Please give back only the lines below from the one containing "Machine-learning estimates, not calculations" to the one containing "According to ML-r²SCAN+rVV10, AlSb(110)", each repeated word for word, both ends included.

>>>>>

Surrogate-model predictions

* RhSi (110) on top of PbF2 (110): ML-r2SCAN+rVV10 (remark: this method failed a lab check: work of separation) ideal work of separation 0.58 J/m2
* TiGe2 (010) on top of Ni3Si (111): ML-r2SCAN+rVV10 ideal work of separation 3.11 J/m2
* Nb5B6 (010) on top of MoGe2 (001): ML-r2SCAN+rVV10 ideal work of separation 4.37 J/m2
* Pt3Si (10-1) on top of YbIn (100): ML-r2SCAN+rVV10 ideal work of separation 3.55 J/m2
* RbF (100) on top of InGaN2 (100) [wurtzite (11-20)]: ML-r2SCAN+rVV10 ideal work of separation 0.97 J/m2
* P63/mcm Y5Si3(10-10) on Fm-3m NaBr(100): ML-r2SCAN+rVV10 (remark: this method failed a lab check: work of separation) ideal work of separation 0.54 J/m2
* K2Pt (111) on top of BP (111)B: ML-r2SCAN+rVV10 ideal work of separation 1.45 J/m2
* Ag (100) on top of Tb2O2Te (103): ML-r2SCAN+rVV10 (remark: this method failed a lab check: work of separation) ideal work of separation 1.01 J/m2
* P-3m1 ZrTe2(0001) on I4/mcm Fe2B(101): ML-r2SCAN+rVV10 ideal work of separation 0.92 J/m2
* Ba2PCl (10-14) on top of AgGaTe2 (110): ML-r2SCAN+rVV10 ideal work of separation 0.78 J/m2
* Cmcm NbB(010) on Fm-3m Au(111): ML-r2SCAN+rVV10 ideal work of separation 3.6 J/m2
* RuAl (110) on top of FeSi (110): ML-r2SCAN+rVV10 (remark: this method failed a lab check: work of separation) ideal work of separation 4.73 J/m2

Machine-learning estimates, not calculations

According to ML-r²SCAN+rVV10, ZrSi(001) on a PdAs2(110) substrate has a separation work of 2.1 J/m2.
At the ML-r²SCAN+rVV10 level, ZrPtGe(101) on a ScS(100) substrate shows a separation work of 1.67 J/m2.
According to ML-r²SCAN+rVV10, Cu(100) on a ScB12(110) substrate has a separation work of 3.74 J/m2.
According to ML-r²SCAN+rVV10, ScPd3(111) on an Ag(111) substrate has a separation work of 2.92 J/m2.
According to ML-r²SCAN+rVV10, Ir4Si5(001) on a hexagonal NbN(10-10) substrate has a separation work of 2.66 J/m2.
According to ML-r²SCAN+rVV10, YRh2(100) on a LaPt2(100) substrate has a separation work of 4.33 J/m2.
At the ML-r²SCAN+rVV10 level, Al4CO4(010) on a SrS2(112) substrate shows a separation work of 0.83 J/m2.
At the ML-r²SCAN+rVV10 level, PtSi(101) on a Ni2Si(101) substrate shows a separation work of 3.57 J/m2.
According to ML-r²SCAN+rVV10, La(111) on NbC(110) (rock salt structure) (remark: this method has passed no lab check, and failed one on pairs that react) has an ideal work of separation (W_sep) of 3.84 J/m2.
According to ML-r²SCAN+rVV10, I41/amd Sn(101) on Im-3m Mo(110) has a separation work of 3 J/m2.
According to ML-r²SCAN+rVV10, AlSb(110) on a SrS(100) substrate has a separation work of 0.51 J/m2.
According to ML-r²SCAN+rVV10, Be(10-11) on a TiN(100) substrate has a separation work of 1.92 J/m2.
At the ML-r²SCAN+rVV10 level, LiPb(01-12) on a NaBr(110) substrate (remark: this method failed a lab check: work of separation) shows a separation work of 0.41 J/m2.
At the ML-r²SCAN+rVV10 level, TiTc(100) on a PtCoO2(11-20) substrate shows a separation work of 3.95 J/m2.
At the ML-r²SCAN+rVV10 level, FeNi3(111) on a Ba5Nb4O15(0001) substrate (remark: this method failed a lab check: work of separation) shows a separation work of 0.67 J/m2.
At the ML-r²SCAN+rVV10 level, CeO2(111) on a Cs2PbCl6(111) substrate shows a separation work of 0.41 J/m2.
According to ML-r²SCAN+rVV10, BaZnOS(010) on a RbLuSe2(10-14) substrate has a separation work of 0.52 J/m2.
According to ML-r²SCAN+rVV10, Pnma NaMgF3(001) on Pnma LaGaO3(100) has a separation work of 2.05 J/m2.
At the ML-r²SCAN+rVV10 level, WC(10-10) on a Cu3NbSe4(100) substrate (remark: this method failed a lab check: work of separation) shows a separation work of 1.08 J/m2.
At the ML-r²SCAN+rVV10 level, Pt2Ge(11-21) on a MnTiO3(01-12) substrate (remark: this method failed a lab check: work of separation) shows a separation work of 1.42 J/m2.
At the ML-r²SCAN+rVV10 level, tetragonal BaTiO3(110) on a BAs(110) substrate shows a separation work of 1.52 J/m2.
At the ML-r²SCAN+rVV10 level, InGaAs2(100) [zincblende (110)] on an AlInP2(100) [zincblende (110)] substrate shows a separation work of 1.89 J/m2.
At the ML-r²SCAN+rVV10 level, Li3Sb(111) on a CdAs2(100) substrate shows a separation work of 1 J/m2.
At the ML-r²SCAN+rVV10 level, cubic NbN(100) on an Y2BiO2(101) substrate shows a separation work of 1.24 J/m2.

<<<<<

■ **Solution**:
Machine-learning estimates, not calculations

According to ML-r²SCAN+rVV10, ZrSi(001) on a PdAs2(110) substrate has a separation work of 2.1 J/m2.
At the ML-r²SCAN+rVV10 level, ZrPtGe(101) on a ScS(100) substrate shows a separation work of 1.67 J/m2.
According to ML-r²SCAN+rVV10, Cu(100) on a ScB12(110) substrate has a separation work of 3.74 J/m2.
According to ML-r²SCAN+rVV10, ScPd3(111) on an Ag(111) substrate has a separation work of 2.92 J/m2.
According to ML-r²SCAN+rVV10, Ir4Si5(001) on a hexagonal NbN(10-10) substrate has a separation work of 2.66 J/m2.
According to ML-r²SCAN+rVV10, YRh2(100) on a LaPt2(100) substrate has a separation work of 4.33 J/m2.
At the ML-r²SCAN+rVV10 level, Al4CO4(010) on a SrS2(112) substrate shows a separation work of 0.83 J/m2.
At the ML-r²SCAN+rVV10 level, PtSi(101) on a Ni2Si(101) substrate shows a separation work of 3.57 J/m2.
According to ML-r²SCAN+rVV10, La(111) on NbC(110) (rock salt structure) (remark: this method has passed no lab check, and failed one on pairs that react) has an ideal work of separation (W_sep) of 3.84 J/m2.
According to ML-r²SCAN+rVV10, I41/amd Sn(101) on Im-3m Mo(110) has a separation work of 3 J/m2.
According to ML-r²SCAN+rVV10, AlSb(110) on a SrS(100) substrate has a separation work of 0.51 J/m2.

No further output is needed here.